- _Work instruction_:
From the data below, retype exactly the lines starting with the one that contains "With r2SCAN, we obtain for Ni2Bi" and ending with the one that contains "Calculations on TaMo3CN3", both included.

- _Stored items_:
....................
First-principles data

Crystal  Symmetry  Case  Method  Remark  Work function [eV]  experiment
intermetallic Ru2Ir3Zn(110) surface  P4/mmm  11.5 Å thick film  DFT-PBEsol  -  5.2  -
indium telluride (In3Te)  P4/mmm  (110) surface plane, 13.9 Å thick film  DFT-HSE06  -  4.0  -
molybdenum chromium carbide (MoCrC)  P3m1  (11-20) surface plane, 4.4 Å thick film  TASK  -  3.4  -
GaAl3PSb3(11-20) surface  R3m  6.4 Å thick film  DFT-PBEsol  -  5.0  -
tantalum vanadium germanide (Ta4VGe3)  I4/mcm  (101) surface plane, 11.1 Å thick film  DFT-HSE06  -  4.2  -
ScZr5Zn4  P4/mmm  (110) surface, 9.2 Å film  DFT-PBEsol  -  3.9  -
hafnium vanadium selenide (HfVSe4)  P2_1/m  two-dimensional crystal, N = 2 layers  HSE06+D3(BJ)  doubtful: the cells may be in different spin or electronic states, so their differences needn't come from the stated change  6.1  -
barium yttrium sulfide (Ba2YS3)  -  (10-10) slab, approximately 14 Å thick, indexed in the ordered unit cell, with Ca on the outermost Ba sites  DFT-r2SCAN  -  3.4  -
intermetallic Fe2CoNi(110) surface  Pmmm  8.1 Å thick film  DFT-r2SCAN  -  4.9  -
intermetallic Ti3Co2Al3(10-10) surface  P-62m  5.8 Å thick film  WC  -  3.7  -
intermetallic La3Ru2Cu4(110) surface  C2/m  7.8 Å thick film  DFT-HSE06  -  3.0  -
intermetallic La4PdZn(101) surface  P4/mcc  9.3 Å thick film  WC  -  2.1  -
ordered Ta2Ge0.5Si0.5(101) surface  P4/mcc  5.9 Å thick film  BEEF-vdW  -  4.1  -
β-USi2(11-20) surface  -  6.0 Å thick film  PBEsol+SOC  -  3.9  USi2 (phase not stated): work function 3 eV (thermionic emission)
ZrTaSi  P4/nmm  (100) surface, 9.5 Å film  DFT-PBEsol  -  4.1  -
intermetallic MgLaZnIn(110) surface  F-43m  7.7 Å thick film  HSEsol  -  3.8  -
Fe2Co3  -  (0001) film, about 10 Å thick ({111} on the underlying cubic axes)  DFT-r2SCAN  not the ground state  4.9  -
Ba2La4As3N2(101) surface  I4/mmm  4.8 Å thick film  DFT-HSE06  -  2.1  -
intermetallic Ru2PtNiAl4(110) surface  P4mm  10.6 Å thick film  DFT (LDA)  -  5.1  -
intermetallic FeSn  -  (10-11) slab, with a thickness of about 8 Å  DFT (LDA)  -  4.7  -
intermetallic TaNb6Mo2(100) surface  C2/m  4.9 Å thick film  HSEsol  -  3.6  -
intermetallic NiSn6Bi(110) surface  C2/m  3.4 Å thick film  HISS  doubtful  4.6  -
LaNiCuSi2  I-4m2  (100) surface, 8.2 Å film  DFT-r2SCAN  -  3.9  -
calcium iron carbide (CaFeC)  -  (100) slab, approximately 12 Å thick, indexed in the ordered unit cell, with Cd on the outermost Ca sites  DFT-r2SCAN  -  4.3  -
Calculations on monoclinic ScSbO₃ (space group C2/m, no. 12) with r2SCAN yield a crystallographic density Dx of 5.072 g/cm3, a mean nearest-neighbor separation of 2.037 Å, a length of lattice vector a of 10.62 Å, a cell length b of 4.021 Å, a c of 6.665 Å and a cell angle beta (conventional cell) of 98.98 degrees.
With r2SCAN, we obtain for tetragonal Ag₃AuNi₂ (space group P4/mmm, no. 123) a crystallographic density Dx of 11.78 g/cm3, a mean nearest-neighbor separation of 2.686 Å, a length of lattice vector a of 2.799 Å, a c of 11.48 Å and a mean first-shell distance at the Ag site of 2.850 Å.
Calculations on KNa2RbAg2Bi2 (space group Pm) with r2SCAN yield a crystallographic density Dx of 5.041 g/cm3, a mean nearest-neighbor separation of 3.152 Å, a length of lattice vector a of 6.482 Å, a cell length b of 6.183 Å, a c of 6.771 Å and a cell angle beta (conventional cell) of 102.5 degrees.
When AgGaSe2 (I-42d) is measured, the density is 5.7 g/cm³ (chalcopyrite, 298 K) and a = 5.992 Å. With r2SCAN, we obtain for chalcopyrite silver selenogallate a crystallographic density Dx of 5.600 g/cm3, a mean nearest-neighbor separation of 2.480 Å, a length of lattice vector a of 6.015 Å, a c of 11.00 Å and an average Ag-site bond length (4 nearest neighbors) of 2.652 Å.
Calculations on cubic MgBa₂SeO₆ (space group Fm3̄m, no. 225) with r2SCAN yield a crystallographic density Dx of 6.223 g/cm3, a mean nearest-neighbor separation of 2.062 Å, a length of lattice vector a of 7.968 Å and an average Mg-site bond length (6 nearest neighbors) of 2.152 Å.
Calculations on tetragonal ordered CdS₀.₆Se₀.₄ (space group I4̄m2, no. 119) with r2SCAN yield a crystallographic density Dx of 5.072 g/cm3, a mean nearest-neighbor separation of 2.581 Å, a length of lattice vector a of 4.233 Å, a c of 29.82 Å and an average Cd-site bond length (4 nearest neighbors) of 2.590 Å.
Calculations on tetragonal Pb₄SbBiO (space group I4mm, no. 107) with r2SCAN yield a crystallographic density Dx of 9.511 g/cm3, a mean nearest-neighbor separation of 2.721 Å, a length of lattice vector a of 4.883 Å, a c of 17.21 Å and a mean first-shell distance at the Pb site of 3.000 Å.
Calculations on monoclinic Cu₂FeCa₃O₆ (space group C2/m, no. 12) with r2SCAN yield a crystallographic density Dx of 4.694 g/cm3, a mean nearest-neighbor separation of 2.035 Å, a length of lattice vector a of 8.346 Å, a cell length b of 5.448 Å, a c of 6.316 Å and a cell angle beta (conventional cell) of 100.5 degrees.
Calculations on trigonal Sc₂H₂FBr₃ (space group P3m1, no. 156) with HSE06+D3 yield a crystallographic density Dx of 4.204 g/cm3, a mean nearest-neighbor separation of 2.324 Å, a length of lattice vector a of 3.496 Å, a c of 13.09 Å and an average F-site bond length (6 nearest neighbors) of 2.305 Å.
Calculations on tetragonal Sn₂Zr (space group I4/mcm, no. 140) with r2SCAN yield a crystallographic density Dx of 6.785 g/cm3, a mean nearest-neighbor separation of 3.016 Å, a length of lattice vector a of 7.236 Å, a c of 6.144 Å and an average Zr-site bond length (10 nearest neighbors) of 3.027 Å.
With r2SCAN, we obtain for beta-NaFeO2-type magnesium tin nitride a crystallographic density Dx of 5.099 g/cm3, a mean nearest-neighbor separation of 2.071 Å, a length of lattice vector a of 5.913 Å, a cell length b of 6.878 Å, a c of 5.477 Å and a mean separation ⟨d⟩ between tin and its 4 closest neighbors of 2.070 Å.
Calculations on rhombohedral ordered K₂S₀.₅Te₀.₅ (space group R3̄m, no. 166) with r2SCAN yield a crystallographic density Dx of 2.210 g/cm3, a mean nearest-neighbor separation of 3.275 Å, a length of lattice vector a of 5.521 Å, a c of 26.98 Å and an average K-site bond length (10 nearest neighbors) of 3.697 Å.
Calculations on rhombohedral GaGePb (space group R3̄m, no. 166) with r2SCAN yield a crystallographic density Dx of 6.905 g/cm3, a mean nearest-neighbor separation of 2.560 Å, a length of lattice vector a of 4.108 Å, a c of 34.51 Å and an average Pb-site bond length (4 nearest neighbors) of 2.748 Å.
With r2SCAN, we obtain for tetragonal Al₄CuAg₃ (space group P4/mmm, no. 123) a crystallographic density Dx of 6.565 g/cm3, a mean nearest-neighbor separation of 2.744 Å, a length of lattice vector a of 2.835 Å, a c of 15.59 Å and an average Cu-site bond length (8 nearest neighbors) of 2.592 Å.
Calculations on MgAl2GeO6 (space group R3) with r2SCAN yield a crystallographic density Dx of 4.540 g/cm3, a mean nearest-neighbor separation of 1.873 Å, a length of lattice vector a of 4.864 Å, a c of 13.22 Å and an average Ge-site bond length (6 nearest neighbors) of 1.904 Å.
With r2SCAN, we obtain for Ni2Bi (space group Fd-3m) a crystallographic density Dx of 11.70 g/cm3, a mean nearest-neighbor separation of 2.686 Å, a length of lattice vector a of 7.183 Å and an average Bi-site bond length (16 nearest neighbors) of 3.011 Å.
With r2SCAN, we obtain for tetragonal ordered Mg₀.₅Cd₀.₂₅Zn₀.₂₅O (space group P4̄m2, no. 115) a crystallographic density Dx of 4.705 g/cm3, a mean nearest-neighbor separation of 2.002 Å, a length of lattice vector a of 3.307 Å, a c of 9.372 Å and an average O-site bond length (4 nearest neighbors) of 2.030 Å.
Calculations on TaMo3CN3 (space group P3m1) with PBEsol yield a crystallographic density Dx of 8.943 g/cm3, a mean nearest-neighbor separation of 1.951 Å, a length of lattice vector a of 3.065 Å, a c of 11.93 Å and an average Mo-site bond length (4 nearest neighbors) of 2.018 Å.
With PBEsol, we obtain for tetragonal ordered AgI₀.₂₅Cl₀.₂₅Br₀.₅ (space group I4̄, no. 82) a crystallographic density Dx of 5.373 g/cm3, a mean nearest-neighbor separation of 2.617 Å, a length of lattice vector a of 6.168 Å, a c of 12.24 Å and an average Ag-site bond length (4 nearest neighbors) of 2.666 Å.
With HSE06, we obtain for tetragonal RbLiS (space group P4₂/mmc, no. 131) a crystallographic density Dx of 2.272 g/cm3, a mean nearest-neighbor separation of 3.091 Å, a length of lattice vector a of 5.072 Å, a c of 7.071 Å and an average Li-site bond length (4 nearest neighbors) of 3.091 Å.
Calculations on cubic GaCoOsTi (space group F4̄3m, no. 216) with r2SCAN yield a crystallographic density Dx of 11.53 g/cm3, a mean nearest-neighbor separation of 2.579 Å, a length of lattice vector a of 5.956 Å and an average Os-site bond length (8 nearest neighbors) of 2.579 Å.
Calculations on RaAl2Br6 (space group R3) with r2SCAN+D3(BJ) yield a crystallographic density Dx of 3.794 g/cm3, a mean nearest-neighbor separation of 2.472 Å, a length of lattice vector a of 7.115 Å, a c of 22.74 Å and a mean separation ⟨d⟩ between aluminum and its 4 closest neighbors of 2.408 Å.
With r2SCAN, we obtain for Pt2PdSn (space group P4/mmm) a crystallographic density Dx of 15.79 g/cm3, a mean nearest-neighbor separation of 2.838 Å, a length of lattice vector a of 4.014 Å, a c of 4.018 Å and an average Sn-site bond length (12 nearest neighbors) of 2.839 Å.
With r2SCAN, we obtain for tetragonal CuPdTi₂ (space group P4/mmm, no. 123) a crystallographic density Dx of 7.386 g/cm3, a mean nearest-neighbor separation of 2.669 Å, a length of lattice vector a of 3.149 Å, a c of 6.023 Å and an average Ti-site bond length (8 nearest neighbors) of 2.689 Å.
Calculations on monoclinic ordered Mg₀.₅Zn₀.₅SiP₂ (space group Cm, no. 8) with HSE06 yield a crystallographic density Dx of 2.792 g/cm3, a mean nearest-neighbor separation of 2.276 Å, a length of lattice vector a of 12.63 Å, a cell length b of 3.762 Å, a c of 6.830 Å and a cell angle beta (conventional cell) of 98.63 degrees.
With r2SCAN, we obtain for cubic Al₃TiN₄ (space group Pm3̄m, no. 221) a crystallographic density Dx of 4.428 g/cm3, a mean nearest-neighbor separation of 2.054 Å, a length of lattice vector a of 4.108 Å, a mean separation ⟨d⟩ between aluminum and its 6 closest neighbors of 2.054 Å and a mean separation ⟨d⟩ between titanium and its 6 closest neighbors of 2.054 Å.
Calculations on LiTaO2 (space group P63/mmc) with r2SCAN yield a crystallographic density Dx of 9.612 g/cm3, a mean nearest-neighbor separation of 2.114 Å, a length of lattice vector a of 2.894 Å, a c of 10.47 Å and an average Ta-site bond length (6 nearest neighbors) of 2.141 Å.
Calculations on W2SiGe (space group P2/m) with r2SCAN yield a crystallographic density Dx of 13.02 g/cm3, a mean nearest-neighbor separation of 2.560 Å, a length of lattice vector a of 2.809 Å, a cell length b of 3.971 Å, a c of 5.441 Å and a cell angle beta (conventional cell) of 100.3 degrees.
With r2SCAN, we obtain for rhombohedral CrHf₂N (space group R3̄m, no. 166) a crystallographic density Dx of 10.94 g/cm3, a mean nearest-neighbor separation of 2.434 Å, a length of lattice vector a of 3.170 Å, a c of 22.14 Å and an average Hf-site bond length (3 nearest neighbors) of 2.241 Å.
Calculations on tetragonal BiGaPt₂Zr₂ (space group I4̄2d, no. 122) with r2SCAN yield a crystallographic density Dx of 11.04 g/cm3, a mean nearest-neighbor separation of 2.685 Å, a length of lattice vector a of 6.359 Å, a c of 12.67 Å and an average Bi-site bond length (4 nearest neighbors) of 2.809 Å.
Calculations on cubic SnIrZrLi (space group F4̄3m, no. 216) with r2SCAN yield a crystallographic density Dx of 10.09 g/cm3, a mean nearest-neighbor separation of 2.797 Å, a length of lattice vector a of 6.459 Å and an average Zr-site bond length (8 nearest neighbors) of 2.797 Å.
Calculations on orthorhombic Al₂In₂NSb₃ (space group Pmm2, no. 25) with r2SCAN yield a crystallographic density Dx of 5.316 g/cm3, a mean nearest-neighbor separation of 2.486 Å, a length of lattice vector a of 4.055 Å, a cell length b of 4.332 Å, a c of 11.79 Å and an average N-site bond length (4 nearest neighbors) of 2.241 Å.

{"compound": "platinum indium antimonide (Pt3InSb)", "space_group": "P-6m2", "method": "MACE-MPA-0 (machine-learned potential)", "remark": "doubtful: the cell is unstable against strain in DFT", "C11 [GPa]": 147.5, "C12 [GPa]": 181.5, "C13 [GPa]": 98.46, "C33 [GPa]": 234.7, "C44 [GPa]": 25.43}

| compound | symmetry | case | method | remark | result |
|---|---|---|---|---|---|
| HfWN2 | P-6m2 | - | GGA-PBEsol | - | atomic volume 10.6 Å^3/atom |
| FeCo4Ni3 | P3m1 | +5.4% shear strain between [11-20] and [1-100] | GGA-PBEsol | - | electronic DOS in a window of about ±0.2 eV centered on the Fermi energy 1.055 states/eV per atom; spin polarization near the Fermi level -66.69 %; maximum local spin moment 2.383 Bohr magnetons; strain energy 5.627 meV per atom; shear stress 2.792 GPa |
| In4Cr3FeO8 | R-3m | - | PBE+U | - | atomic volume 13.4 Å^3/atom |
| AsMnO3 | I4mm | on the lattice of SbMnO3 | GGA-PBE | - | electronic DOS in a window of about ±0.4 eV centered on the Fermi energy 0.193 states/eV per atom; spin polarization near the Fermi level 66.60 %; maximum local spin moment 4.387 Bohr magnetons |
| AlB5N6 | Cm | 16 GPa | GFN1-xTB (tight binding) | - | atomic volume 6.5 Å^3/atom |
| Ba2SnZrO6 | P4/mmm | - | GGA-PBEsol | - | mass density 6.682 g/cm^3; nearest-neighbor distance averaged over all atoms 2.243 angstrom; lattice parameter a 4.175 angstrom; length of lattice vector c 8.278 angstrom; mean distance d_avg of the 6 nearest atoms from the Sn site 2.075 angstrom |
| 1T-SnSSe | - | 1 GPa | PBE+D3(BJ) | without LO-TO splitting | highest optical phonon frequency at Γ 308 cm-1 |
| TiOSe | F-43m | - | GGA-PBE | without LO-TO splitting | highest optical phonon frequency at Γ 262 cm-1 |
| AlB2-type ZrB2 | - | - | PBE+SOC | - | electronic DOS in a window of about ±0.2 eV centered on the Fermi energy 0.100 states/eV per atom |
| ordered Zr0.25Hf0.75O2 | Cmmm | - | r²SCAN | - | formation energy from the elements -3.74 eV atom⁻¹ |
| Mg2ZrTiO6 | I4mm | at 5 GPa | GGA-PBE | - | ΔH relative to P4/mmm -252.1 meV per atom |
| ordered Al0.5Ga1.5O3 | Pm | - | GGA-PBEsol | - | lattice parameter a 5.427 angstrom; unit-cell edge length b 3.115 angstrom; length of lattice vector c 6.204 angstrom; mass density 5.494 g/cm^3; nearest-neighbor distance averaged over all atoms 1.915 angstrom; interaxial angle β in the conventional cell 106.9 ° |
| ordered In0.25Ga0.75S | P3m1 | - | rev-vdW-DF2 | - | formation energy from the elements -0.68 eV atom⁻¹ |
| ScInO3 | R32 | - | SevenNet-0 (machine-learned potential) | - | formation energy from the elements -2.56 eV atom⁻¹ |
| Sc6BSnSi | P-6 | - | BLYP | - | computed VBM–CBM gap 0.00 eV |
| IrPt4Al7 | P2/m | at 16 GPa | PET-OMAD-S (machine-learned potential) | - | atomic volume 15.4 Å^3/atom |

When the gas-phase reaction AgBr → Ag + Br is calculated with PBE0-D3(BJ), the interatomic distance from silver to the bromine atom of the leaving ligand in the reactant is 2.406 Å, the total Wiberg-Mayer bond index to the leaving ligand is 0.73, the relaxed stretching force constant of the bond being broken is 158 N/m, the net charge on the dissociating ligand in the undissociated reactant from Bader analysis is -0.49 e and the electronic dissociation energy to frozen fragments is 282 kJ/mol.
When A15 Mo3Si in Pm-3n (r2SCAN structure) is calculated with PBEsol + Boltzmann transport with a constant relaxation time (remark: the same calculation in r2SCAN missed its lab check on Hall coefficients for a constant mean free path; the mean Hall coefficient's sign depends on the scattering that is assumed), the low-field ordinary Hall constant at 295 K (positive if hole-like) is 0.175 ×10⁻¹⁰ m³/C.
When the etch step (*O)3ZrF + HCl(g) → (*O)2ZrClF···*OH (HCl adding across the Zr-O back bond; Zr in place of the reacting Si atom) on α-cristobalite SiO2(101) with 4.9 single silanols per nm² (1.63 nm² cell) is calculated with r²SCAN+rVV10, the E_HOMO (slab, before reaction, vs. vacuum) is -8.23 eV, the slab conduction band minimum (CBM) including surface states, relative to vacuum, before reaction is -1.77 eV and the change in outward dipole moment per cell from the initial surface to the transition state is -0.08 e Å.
....................
- _Solution to the problem_:
With r2SCAN, we obtain for Ni2Bi (space group Fd-3m) a crystallographic density Dx of 11.70 g/cm3, a mean nearest-neighbor separation of 2.686 Å, a length of lattice vector a of 7.183 Å and an average Bi-site bond length (16 nearest neighbors) of 3.011 Å.
With r2SCAN, we obtain for tetragonal ordered Mg₀.₅Cd₀.₂₅Zn₀.₂₅O (space group P4̄m2, no. 115) a crystallographic density Dx of 4.705 g/cm3, a mean nearest-neighbor separation of 2.002 Å, a length of lattice vector a of 3.307 Å, a c of 9.372 Å and an average O-site bond length (4 nearest neighbors) of 2.030 Å.
Calculations on TaMo3CN3 (space group P3m1) with PBEsol yield a crystallographic density Dx of 8.943 g/cm3, a mean nearest-neighbor separation of 1.951 Å, a length of lattice vector a of 3.065 Å, a c of 11.93 Å and an average Mo-site bond length (4 nearest neighbors) of 2.018 Å.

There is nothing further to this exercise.